• Task description
Using the data below, copy each line that includes the word "predicted".

Data to examine Start Marker

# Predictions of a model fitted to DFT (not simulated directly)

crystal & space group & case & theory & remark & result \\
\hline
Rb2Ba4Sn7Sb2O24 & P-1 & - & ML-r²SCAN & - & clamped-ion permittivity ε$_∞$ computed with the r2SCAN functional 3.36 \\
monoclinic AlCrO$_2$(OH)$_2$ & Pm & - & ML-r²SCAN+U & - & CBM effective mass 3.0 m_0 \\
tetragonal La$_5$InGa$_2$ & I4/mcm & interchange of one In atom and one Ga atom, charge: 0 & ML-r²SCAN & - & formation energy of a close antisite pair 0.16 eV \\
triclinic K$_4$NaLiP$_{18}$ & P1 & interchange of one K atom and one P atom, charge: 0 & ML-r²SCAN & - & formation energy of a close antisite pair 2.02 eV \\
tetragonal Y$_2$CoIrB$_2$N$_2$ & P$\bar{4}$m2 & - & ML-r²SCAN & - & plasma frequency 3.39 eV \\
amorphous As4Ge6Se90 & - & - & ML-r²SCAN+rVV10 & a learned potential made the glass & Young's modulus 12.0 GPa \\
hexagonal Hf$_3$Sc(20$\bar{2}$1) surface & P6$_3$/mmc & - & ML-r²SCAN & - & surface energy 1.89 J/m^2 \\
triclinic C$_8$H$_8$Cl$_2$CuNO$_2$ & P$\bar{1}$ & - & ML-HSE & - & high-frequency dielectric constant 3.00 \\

Data to examine End Marker
Data to examine Start Marker

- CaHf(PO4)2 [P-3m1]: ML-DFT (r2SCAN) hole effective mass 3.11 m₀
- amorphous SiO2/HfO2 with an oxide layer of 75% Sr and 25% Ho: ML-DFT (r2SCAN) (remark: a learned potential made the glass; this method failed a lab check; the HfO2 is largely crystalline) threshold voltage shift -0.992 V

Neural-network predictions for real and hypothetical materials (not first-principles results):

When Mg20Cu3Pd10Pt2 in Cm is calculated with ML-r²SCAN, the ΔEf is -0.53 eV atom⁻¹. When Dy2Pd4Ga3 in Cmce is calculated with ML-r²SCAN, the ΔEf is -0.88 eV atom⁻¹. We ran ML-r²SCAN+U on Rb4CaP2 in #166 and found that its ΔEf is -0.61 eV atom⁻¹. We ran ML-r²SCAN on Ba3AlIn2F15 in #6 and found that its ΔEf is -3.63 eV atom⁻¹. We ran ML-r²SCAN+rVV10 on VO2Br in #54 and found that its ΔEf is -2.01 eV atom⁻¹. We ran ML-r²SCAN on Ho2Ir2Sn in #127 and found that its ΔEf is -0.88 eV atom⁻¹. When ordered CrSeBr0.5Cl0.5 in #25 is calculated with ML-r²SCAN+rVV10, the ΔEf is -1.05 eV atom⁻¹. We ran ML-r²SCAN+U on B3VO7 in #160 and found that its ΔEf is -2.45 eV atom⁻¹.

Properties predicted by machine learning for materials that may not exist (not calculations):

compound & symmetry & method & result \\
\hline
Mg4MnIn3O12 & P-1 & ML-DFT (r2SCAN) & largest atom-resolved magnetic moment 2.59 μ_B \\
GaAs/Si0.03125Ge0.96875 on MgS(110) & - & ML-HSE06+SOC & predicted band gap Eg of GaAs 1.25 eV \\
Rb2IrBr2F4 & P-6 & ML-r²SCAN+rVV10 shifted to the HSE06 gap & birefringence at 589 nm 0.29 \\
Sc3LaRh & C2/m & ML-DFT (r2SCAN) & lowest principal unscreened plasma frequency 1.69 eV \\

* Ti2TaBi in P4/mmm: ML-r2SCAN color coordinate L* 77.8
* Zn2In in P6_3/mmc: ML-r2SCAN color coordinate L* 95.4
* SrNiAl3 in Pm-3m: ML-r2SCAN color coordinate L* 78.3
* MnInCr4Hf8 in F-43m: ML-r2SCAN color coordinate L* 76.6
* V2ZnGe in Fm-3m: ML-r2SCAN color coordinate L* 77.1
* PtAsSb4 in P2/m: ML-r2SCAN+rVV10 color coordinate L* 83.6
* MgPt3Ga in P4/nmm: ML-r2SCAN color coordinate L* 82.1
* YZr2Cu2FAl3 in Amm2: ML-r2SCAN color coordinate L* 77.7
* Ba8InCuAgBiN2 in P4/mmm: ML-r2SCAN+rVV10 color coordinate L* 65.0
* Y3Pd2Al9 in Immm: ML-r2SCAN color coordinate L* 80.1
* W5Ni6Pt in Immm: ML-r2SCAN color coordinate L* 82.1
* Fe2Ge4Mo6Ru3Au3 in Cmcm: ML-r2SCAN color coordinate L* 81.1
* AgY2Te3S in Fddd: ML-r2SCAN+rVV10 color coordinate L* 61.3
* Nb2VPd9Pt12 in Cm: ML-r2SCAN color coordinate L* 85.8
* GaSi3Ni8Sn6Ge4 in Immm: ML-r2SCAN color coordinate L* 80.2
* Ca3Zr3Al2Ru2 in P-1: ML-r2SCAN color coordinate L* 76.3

Data to examine End Marker
Data to examine Start Marker

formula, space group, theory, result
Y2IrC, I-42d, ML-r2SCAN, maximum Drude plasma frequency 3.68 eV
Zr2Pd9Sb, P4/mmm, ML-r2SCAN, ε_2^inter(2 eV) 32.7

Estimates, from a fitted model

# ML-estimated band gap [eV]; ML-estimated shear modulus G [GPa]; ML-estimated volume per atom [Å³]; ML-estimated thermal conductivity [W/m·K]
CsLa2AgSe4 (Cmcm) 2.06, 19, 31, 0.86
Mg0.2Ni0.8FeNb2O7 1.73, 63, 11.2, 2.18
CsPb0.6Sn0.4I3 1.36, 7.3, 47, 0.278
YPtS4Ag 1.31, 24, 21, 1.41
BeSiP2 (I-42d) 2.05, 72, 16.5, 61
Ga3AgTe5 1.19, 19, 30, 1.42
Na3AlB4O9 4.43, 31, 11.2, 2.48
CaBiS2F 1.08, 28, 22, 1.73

Data to examine End Marker

• Answer below
Properties predicted by machine learning for materials that may not exist (not calculations):
GaAs/Si0.03125Ge0.96875 on MgS(110) & - & ML-HSE06+SOC & predicted band gap Eg of GaAs 1.25 eV \\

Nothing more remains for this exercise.